For the material below, output exactly the span from the line with "With ML-DFT (r2SCAN), we" to the line with "Calculations on amorphous", including both, and nothing besides.

## DATASET RECORDS
━━━━━━━━

# A fitted model's guesses for materials that may not exist (not simulated directly)

We ran ML-r2SCAN+rVV10 on ordered SnS0.75Se0.25 (space group Cmmm) and found that its θ_D is 270 K. When Br1 Ca2 Cl1 Cu1 O2 (space group I4mm) is calculated with ML-r2SCAN+rVV10, the density-of-states mass m_d* for holes is 2.61 mₑ. We ran ML-r2SCAN meta-GGA on B1 Ba2 Pt6 Si1 (space group R-3m) and found that its single-crystal elastic constant C12 is 103 GPa. When B2 Cu3 O6 (space group P-1) is calculated with ML-r2SCAN+U, the electron effective mass m_e* along the c direction is 9.7 mₑ.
Estimates, from a fitted model

# ML-estimated bulk modulus [GPa]; ML-estimated volume per atom [Å³/atom]; ML-estimated coefficient of thermal conductivity [W/m·K]; ML-estimated highest Γ-point phonon frequency [cm⁻¹]; ML-estimated Young modulus [GPa]
Rb$_{0.96}$Cs$_{0.04}$ is 2.42 91.3 42.2 128 1.95
K$_3$Nb$_2$Se$_{11}$ is 18.0 28.7 0.89 317 23.7
Ca$_4$Mg$_2$Al$_4$GeO$_{14}$ is 103 13.34 2.50 880 107
CsAg$_3$Se$_6$ is 25.1 27.1 0.52 245 26.7
TbNiC$_4$ is 131 12.01 18.1 1643 158
GdZr$_5$ is 77 24.5 12.2 179 91
InFe$_3$Te$_2$ is 42.3 20.1 5.4 252 60
Al$_{0.56}$W$_{0.44}$ (space group Im$\bar{3}$m, no. 229) is 191 15.15 16.9 436 269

* Na4Mg3Br10 [I4/mmm]: ML-r2SCAN+rVV10 shifted to the HSE06 gap long-wavelength refractive index 1.77
* Ag12Ge3Sb2S6F30 [P-3]: ML-r2SCAN shifted to the HSE06 gap long-wavelength refractive index 1.81
* KInBi4 [Pnma]: ML-r2SCAN+rVV10 shifted to the HSE06 gap long-wavelength refractive index 4.34
* NaSrBr3 [Pm-3m]: ML-r2SCAN shifted to the HSE06 gap + spin-orbit coupling long-wavelength refractive index 1.71
* Cd2AlPaO6 [P21/c]: ML-r2SCAN shifted to the HSE06 gap long-wavelength refractive index 2.07
* Mg2ScO2(AsO4) [C2/c]: ML-r2SCAN shifted to the HSE06 gap long-wavelength refractive index 1.76
* SbGe2Se2Co [Cmc21]: ML-r2SCAN+rVV10 shifted to the HSE06 gap long-wavelength refractive index 4.10
* AgSiTe2 [P43212]: ML-r2SCAN+rVV10 shifted to the HSE06 gap long-wavelength refractive index 3.24
* C7H4AgBrO3 [P21/c]: ML-r2SCAN+rVV10 shifted to the HSE06 gap long-wavelength refractive index 1.89
* ZnBa2Se2S [Cmc21]: ML-r2SCAN+rVV10 shifted to the HSE06 gap long-wavelength refractive index 2.28
* Ti2N3H [P3m1]: ML-r2SCAN shifted to the HSE06 gap long-wavelength refractive index 2.97
* K3Sr2TaWO9 [Pnma]: ML-r2SCAN shifted to the HSE06 gap long-wavelength refractive index 1.88
* CaCdF4 [Cmc21]: ML-r2SCAN shifted to the HSE06 gap long-wavelength refractive index 1.480
* Li4PdP2S8 [P-1]: ML-r2SCAN+rVV10 shifted to the HSE06 gap long-wavelength refractive index 2.27
* BaSrFe2Sb2O10 [P21/m]: ML-r2SCAN+U shifted to the HSE06 gap long-wavelength refractive index 1.96
* Rb6NiH8 [Fm-3m]: ML-r2SCAN shifted to the HSE06 gap long-wavelength refractive index 1.65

Compound  Symmetry  System  Theory  Remark  Transition level above valence band (0/-1) [eV]
Ga₂LuN₃  Imm2, orthorhombic  N_{Ga}  ML-HSE06 hybrid DFT  further charges may be stable  2.06
Bi6SeO12  R-3  N on O's site  ML-HSE06 hybrid DFT  further charges may be stable  1.27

RhTe6Cl3 (space group R-3c) by ML-r2SCAN shifted to the HSE06 gap with spin–orbit coupling => index of refraction at 589 nm 4.18
CsPbRhF6 (space group P312) by ML-r2SCAN shifted to the HSE06 gap with spin–orbit coupling => index of refraction at 589 nm 1.61
LiBaAgGeS4 (space group P-1) by ML-r2SCAN shifted to the HSE06 gap => index of refraction at 589 nm 2.35
SrAl2Te4 (space group I4/m) by ML-r2SCAN+rVV10 shifted to the HSE06 gap => index of refraction at 589 nm 2.85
Values estimated by a neural network for materials that may not exist (not calculations):

According to ML-r²SCAN+U and HSE06, AlCrSbO6 (P4_2nm) has a strongest infrared line of 481 cm-1. At the ML-r²SCAN+U and HSE06 level, HgV4O8 (Cm) shows a strongest infrared line of 480 cm-1. According to ML-r2SCAN, HfSnO4 (Pmc21) has a strongest infrared line of 408 cm-1. At the ML-r²SCAN+rVV10 and r²SCAN level, Mg2HgZnSe4 (I-42m) shows a strongest infrared line of 282 cm-1. According to ML-r2SCAN, NaBiW2O8 (I-4) has a strongest infrared line of 775 cm-1. According to ML-r2SCAN, InGa3P4 (I-42m) has a strongest infrared line of 340 cm-1. According to ML-r²SCAN+U and HSE06, SrMn7O8 (Cmc21) has a strongest infrared line of 352 cm-1. According to ML-r2SCAN, NiInB3O7 (Cmme) has a strongest infrared line of 922 cm-1. According to ML-r²SCAN and HSE06, SrPdO2(O2) (P-1) has a strongest infrared line of 711 cm-1. According to ML-r²SCAN+rVV10 and PBEsol, KPrGeSe4 (P21) has a strongest infrared line of 241 cm-1. At the ML-r²SCAN and HSE06 level, Li2Cu2TeO6 (C2/m) shows a strongest infrared line of 442 cm-1. According to ML-r²SCAN+rVV10 and r²SCAN, Ba2YAlP4Se11 (P-1) has a strongest infrared line of 402 cm-1. At the ML-r²SCAN+U and HSE06 level, NiV4O8 (Cm) shows a strongest infrared line of 447 cm-1. According to ML-r2SCAN, Mg7Ni3TeSe6S3 (P2_1) has a strongest infrared line of 299 cm-1. According to ML-r2SCAN, Ba3MgTa2O9 (P-3m1) has a strongest infrared line of 196 cm-1. At the ML-r²SCAN+rVV10 and r²SCAN level, Zn5TeSe4 (P3m1) shows a strongest infrared line of 193 cm-1. At the ML-r2SCAN level, Ga3Sb13 (P1) shows a strongest infrared line of 152 cm-1. According to ML-r2SCAN, CdGeNP (Cc) has a strongest infrared line of 560 cm-1. At the ML-r2SCAN level, MgSc2ZrO6 (Ibca) shows a strongest infrared line of 366 cm-1. According to ML-r²SCAN and HSE06, Li2CuO2 (Immm) has a strongest infrared line of 537 cm-1. At the ML-r²SCAN+rVV10 and r²SCAN level, Cu2Ga2F3Se (C2) shows a strongest infrared line of 411 cm-1. At the ML-r2SCAN level, BeInSiN3 (Cc) shows a strongest infrared line of 748 cm-1. According to ML-r²SCAN+rVV10 and r²SCAN, Ag8GeTe6 (P1) has a strongest infrared line of 180 cm-1. At the ML-r²SCAN+rVV10 and PBEsol level, BaScAuSe3 (Cmcm) shows a strongest infrared line of 136 cm-1. According to ML-r2SCAN, GdGaO3 (Cm) has a strongest infrared line of 297 cm-1. At the ML-r2SCAN level, Ca2Y2O5 (P2_12_12_1) shows a strongest infrared line of 284 cm-1. According to ML-r²SCAN and HSE06, Hg3MnS4 (P3m1) has a strongest infrared line of 205 cm-1. At the ML-r2SCAN level, Y2Na3BiS6 (C2/m) shows a strongest infrared line of 178 cm-1. According to ML-r2SCAN, Rb2NaC6N9 (P6_3/m) has a strongest infrared line of 2409 cm-1. According to ML-r²SCAN+U and HSE06, FeTa3(AsO4)6 (R3) has a strongest infrared line of 799 cm-1. At the ML-r²SCAN+rVV10 and HSE06 level, RbGdIn2Se4 (P1) shows a strongest infrared line of 156 cm-1. At the ML-r2SCAN level, Tm3NbO7 (P-1) shows a strongest infrared line of 283 cm-1.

At the ML-r²SCAN level, the (110) face of ordered Mg₀.₅Zn₀.₅Ga₃ in P4/mmm shows a surface energy γ of 0.5 J/m2.

According to ML-r2SCAN+rVV10, the (10-14) surface of KSnCl3 in R3c has a surface energy γ of 0.2 J/m2.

# Approximate values from a learned model for possibly hypothetical materials (not first-principles results)

We ran ML-r2SCAN+rVV10 with HSE06 band edges on KPrO2 (0001) on a BaWO4 (112) substrate (remark: 4f levels left out) and found that its conduction offset (film less substrate) is 3.4 eV. We ran ML-r2SCAN+rVV10 with HSE06 band edges on Pca21 ZrO2(110) on I-42d CuBSe2(103), fit 3 and found that its conduction offset (film less substrate) is 0.1 eV. We ran ML-r2SCAN+rVV10 with HSE06 band edges on Fm-3m Cs2PtCl6(111) on I-4 ZnGa2Te4(100) and found that its conduction offset (film less substrate) is 0.1 eV. When SiC (110) (F-43m) on a BaO (100) substrate is calculated with ML-r2SCAN+rVV10 with HSE06 band edges, the conduction offset (film less substrate) is -0.5 eV.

Predictions of a model fitted to DFT for possibly hypothetical materials (not simulated directly)

Calculations on the rhombohedral RbSmS₂ (0001)/orthorhombic GeS (100) interface with ML-r²SCAN+rVV10 (remark: this method failed a lab check) yield a work per unit area to separate the interface into two free surfaces of 0.20 J/m^2.
Calculations on HfYON glass (24.6 at.% Hf, 12.7 at.% Y, 52.1 at.% O and 10.7 at.% N) with ML-r²SCAN+rVV10 (remark: a learned potential made the glass) yield a formation energy per atom of -3.41 eV per atom.
With ML-DFT (r2SCAN), we obtain for NiInGa (F4̄3m) a formation energy of -0.21 eV per atom.
Calculations on amorphous Si63W37 oxide with ML-r²SCAN with HSE06's shift (remark: a learned potential made the glass; this method failed a lab check) yield an estimated Tauc gap of 4.43 eV.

ML estimates for known or invented materials

formula, space group, functional, result
CoGeSi, F-43m, ML-r²SCAN, ħω_p 6.47 eV
CaZr2Sc, P4/mmm, ML-r²SCAN, ħω_p 2.95 eV
cubic perovskite ETO, -, ML-r²SCAN, ħω_p 1.12 eV
Ca2Ni3CuBi4, P-4m2, ML-r²SCAN, ħω_p 3.88 eV
Ca2Hf2Ti2InPb3, P-4m2, ML-r²SCAN, ħω_p 1.97 eV
Nb4B, Pmmm, ML-r²SCAN, ħω_p (r²SCAN) 4.43 eV
Li2B, P-3m1, ML-r²SCAN, ħω_p 5.44 eV
BaNiZrS3, Cmcm, ML-r²SCAN, ħω_p 0.55 eV
Ti4GeN2S, P-31m, ML-r²SCAN, ħω_p 3.76 eV
HfCrAs, Pnma, ML-r²SCAN, ħω_p 1.52 eV
Ba6Ge2ON, P-43m, ML-r2SCAN+rVV10, ħω_p 1.89 eV
Mo6GeB2, Immm, ML-r²SCAN, ħω_p 4.15 eV
Zn4Ni2Ag2Pd3, P4/mmm, ML-r²SCAN, ħω_p 5.61 eV
Fe2TaF6, Cmmm, ML-r2SCAN+rVV10, ħω_p 1.41 eV
Ti3Co3BeB2, P-62m, ML-r²SCAN, ħω_p 3.04 eV
Rh4Ir3, P-1, ML-r²SCAN, ħω_p 7.61 eV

Predictions of a model fitted to DFT for known or invented materials (not first-principles results):

ML-r2SCAN run on ruthenium sesquisilicide (P6₃/mmc) finished: colour CIELAB (L*) = 69.5
ML-r2SCAN run on Bi9 Mn1 Pt5 Rh6 (P4mm) finished: colour CIELAB (L*) = 79.8
ML-r2SCAN run on Ag1 La3 Sb3 (C2/m) finished: colour CIELAB (L*) = 70.8
ML-r2SCAN run on B6 Nb2 W1 (P6/mmm) finished: colour CIELAB (L*) = 87.1
ML-r2SCAN run on Al4 Ba2 Cu1 Sn3 (P4̄m2) finished: colour CIELAB (L*) = 79.8
ML-r2SCAN run on Ag1 Mo24 Si7 (Im3̄) finished: colour CIELAB (L*) = 81.8
ML-r2SCAN run on Ga1 Hf1 Ir2 Os3 Re21 (I4̄m2) finished: colour CIELAB (L*) = 82.1
ML-r2SCAN run on Co1 Pt1 Ti2 (P4/mmm) finished: colour CIELAB (L*) = 75.3
ML-r2SCAN run on Al1 Ge3 Sm2 (Pnma) finished: colour CIELAB (L*) = 76.5
ML-r2SCAN run on Sr2Y2In3 (Cmcm) finished: colour CIELAB (L*) = 77.1
ML-r2SCAN run on Cu2IrSi2 (C2/m) finished: colour CIELAB (L*) = 76.6
ML-r2SCAN run on Zr2Al3 (Cmmm) finished: colour CIELAB (L*) = 76.8
ML-r2SCAN run on Ba1 Er1 Ni2 (I4̄m2) finished: colour CIELAB (L*) = 76.7
ML-r2SCAN run on dihafnium silicide (Fddd) finished: colour CIELAB (L*) = 75.6
ML-r2SCAN run on Zn20Co8PtRh21 (R-3m) finished: colour CIELAB (L*) = 81.4
ML-r2SCAN run on Ca2 Ni2 Sn3 (Cmcm) finished: colour CIELAB (L*) = 73.9
ML-r2SCAN run on Pt3 Rh2 (I4/mmm) finished: colour CIELAB (L*) = 90.4
ML-r2SCAN run on Ba1 Mg1 Pd4 Sn2 (P6̄m2) finished: colour CIELAB (L*) = 77.4
ML-r2SCAN run on Ti8Rh3Pd (P4/mmm) finished: colour CIELAB (L*) = 82.2
ML-r2SCAN+rVV10 run on La5Hf2Bi4TeAs4 (R-3) finished: colour CIELAB (L*) = 70.5
ML-r2SCAN run on Al8 Ir2 Ti1 (Immm) finished: colour CIELAB (L*) = 75.3
ML-r2SCAN run on Mg1 Pd1 Ti1 (P4/nmm) finished: colour CIELAB (L*) = 83.7
ML-r2SCAN run on Ag6Ge3Al2 (R-3m) finished: colour CIELAB (L*) = 88.1
ML-r2SCAN run on Ca2ZrPt3Mg4 (P-4m2) finished: colour CIELAB (L*) = 82.3
ML-r2SCAN run on Cu6 Ge8 Li2 Tb1 Yb3 (C2/m) finished: colour CIELAB (L*) = 73.9
ML-r2SCAN run on Pd1 Zn1 (P4/nmm) finished: colour CIELAB (L*) = 81.5
ML-r2SCAN run on Cs2KAg2F7 (I4/mmm) finished: colour CIELAB (L*) = 39.7
ML-r2SCAN run on Al1 B2 Ga1 Ta4 (P6̄m2) finished: colour CIELAB (L*) = 72.5
ML-r2SCAN run on Cr1 In8 (I4/m) finished: colour CIELAB (L*) = 91.7
ML-r2SCAN run on Co2Ni7 (P-31m) finished: colour CIELAB (L*) = 85.5
ML-r2SCAN run on Re1 Ta2 W6 (P6/mmm) finished: colour CIELAB (L*) = 79.5
ML-r2SCAN run on Co1 Pt2 Sc4 (R3̄m) finished: colour CIELAB (L*) = 73.9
Task: estimate the ML-DFT-r2SCAN result for HfGa₂ in contact with H-terminated diamond(110).
Answer: interface energy 0.53 J/m²

Task: estimate the ML-DFT-r2SCAN result for HfC on AlP(001).
Answer: interface energy 1.06 J/m²

Q: What does ML-DFT-r2SCAN give for Hf₅Si₃ in contact with β-Ga₂O₃(001)?
A: The interface energy is -2.03 J/m².

Task: estimate the ML-DFT-r2SCAN result for HfSi₂ in contact with Cd₂SeTe(001).
Answer: interface energy -0.09 J/m²

Q: What does ML-DFT-r2SCAN give for TiAl in contact with diamond(111)?
A: The interface energy is 2.36 J/m².

Q: What does ML-DFT-r2SCAN give for LaS in contact with CdSe(0001)?
A: The interface energy is -0.64 J/m².

Q: What does ML-DFT-r2SCAN give for Cr₃Si in contact with AlGaAs₂(110)?
A: The interface energy is 2.14 J/m².

Q: What does ML-DFT-r2SCAN give for MgIr₂ in contact with ZnTe(110)?
A: The interface energy is 0.63 J/m².

Q: What does ML-DFT-r2SCAN give for Y3Ge5 on InAs(110)?
A: The interface energy is -0.15 J/m².

Task: estimate the ML-DFT-r2SCAN result for Er3Si5 on c-BN(110).
Answer: interface energy 2.72 J/m²

Task: estimate the ML-DFT-r2SCAN result for AuIn₂ in contact with Ge(110).
Answer: interface energy 0.75 J/m²

Task: estimate the ML-DFT-r2SCAN result for CaAg in contact with AlGaSb₂(001).
Answer: interface energy -1.01 J/m²

Task: estimate the ML-DFT-r2SCAN result for HfN in contact with ZnS(001).
Answer: interface energy 0.43 J/m²

Task: estimate the ML-DFT-r2SCAN result for RhSn on SiGe(110).
Answer: interface energy 0.37 J/m²

Task: estimate the ML-DFT-r2SCAN result for HfGa₂ in contact with GaN(101̄0).
Answer: interface energy 0.88 J/m²

Q: What does ML-DFT-r2SCAN give for V3Pd on O-terminated diamond(001)?
A: The interface energy is -3.92 J/m².

Q: What does ML-DFT-r2SCAN give for VNi₂ in contact with GaAs(100)?
A: The interface energy is 1.00 J/m².

Task: estimate the ML-DFT-r2SCAN result for Cr₃Ga in contact with AlP(110).
Answer: interface energy 1.63 J/m²

Task: estimate the ML-DFT-r2SCAN result for Co in contact with O-terminated diamond(100).
Answer: interface energy -0.14 J/m²

Task: estimate the ML-DFT-r2SCAN result for HfPt₃ in contact with SiGe(100).
Answer: interface energy 0.73 J/m²

Q: What does ML-DFT-r2SCAN give for ScNi5 on BAs(001)?
A: The interface energy is 0.52 J/m².

Task: estimate the ML-DFT-r2SCAN result for RhIn on GaN(10-10).
Answer: interface energy 1.65 J/m²

Task: estimate the ML-DFT-r2SCAN result for NiSi in contact with AlGaSb₂(001).
Answer: interface energy 1.07 J/m²

Q: What does ML-DFT-r2SCAN give for TiN in contact with Si(100), with interfacial Ir?
A: The interface energy is 1.52 J/m².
# Machine-learning estimates

ML-HSE06 + spin-orbit coupling run on In0.375Al0.5625Ga0.0625P/AlSb interface, coherently strained to (001)-oriented InAs (remark: this method failed a lab check) finished: CBM of the second layer relative to the first layer = 0.75 eV
ML-HSE06 + spin-orbit coupling run on Ga0.625In0.375P/Ga0.6875In0.3125P interface, coherently strained to (001)-oriented In0.0625Al0.9375As (remark: this method failed a lab check) finished: CBM of the second layer relative to the first layer = 0.03 eV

Approximate values from a learned model for real and hypothetical materials (not simulated directly):

Q: What does ML-r²SCAN give for monoclinic Mn4Fe3Al in C2/c, #15?
A: The Drude plasma frequency is 2.33 eV.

Estimates, from a fitted model

Each compound, then its ML-estimated thermal conductivity [W/mK]
NaTbSe₂ is 2.53
Zr₀.₈₈Y₀.₁₂O₁.₉₂₆ is 2.53
Co₀.₃CuSn₁.₇S₄ is 1.15
K₃RhBr₆ is 0.65
CsGaI₃Cl is 0.402
SeF₆ is 1.47
LaSbF₈ is 1.45
Na₂Ba₂MoS₄O₂ is 1.07
Nd₆CoSO₁₁ is 1.84
Li₀.₈₄Ag₀.₁₆GaSe₂ is 2.04
Ba₉Zn₄Cu₂O₁₄ is 1.21
SrZnTeO is 2.08
Sc₀.₅₄Yb₁.₄₆Si₂O₇ is 3.88
In₀.₀₁₀₁Ti₀.₉₉₆₉S₂ is 5.5
LiErSi is 2.79
Li₀.₉Na₀.₁MgBi is 3.24
CsGd(WO4)2 is 2.52
Ni₀.₈Ru₀.₂As is 10.4
Hf₃Sb₄Pd₃ is 2.33
Cs₂NaCl₃ is 0.63
SmMgB₅O₁₀ is 5.0
InSiPd₃ is 16.9
CeSbS₂O (No. 129) is 0.96
CsLi5Te3 is 1.60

{"formula": "Ga2TeS2", "sg": "Cc", "case": "N on Te's site", "xc": "ML-r2SCAN+rVV10 with HSE06 band edges", "remark": "further charges may be stable", "(0/1-) CTL above the VBM [eV]": 0.25}
{"formula": "MgCdTe2", "sg": "Pm", "case": "Mg vacancy", "xc": "ML-r2SCAN with HSE06 band edges", "remark": "further charges may be stable", "(0/1-) CTL above the VBM [eV]": 0.71}
{"formula": "tetragonal SrBi2O2F4", "sg": "I4/mmm", "case": "fluorine interstitial (F_i)", "xc": "ML-r2SCAN+rVV10 with HSE06 band edges", "remark": "further charges may be stable", "(0/1-) CTL above the VBM [eV]": 0.73}
{"formula": "MgZnSe2", "sg": "Cm", "case": "Se vacancy", "xc": "ML-r2SCAN+rVV10 with HSE06 band edges", "remark": "further charges may be stable", "(0/1-) CTL above the VBM [eV]": 2.78}
{"formula": "triclinic Ag2SiS3", "sg": "P-1", "case": "barium-on-silver substitution (BaAg)", "xc": "ML-hybrid DFT (HSE06)", "remark": "further charges may be stable", "(0/1-) CTL above the VBM [eV]": 2.37}
{"formula": "cubic BaSe (barium selenide)", "sg": "Fm-3m", "case": "chromium-on-selenium substitution (CrSe)", "xc": "ML-DD-RSH-CAM", "remark": "further charges may be stable", "(0/1-) CTL above the VBM [eV]": 2.70}
{"formula": "hexagonal SrNaSb", "sg": "P6_3/mmc", "case": "sodium-on-strontium antisite defect (NaSr)", "xc": "ML-r2SCAN with HSE06 band edges", "remark": "further charges may be stable", "(0/1-) CTL above the VBM [eV]": 0.03}
{"formula": "triclinic Rb3GePSe7", "sg": "P-1", "case": "bromine-on-selenium substitution (BrSe)", "xc": "ML-r2SCAN+rVV10 with HSE06 band edges", "remark": "further charges may be stable", "(0/1-) CTL above the VBM [eV]": 1.32}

━━━━━━━━

## COMPLETED TASK
With ML-DFT (r2SCAN), we obtain for NiInGa (F4̄3m) a formation energy of -0.21 eV per atom.
Calculations on amorphous Si63W37 oxide with ML-r²SCAN with HSE06's shift (remark: a learned potential made the glass; this method failed a lab check) yield an estimated Tauc gap of 4.43 eV.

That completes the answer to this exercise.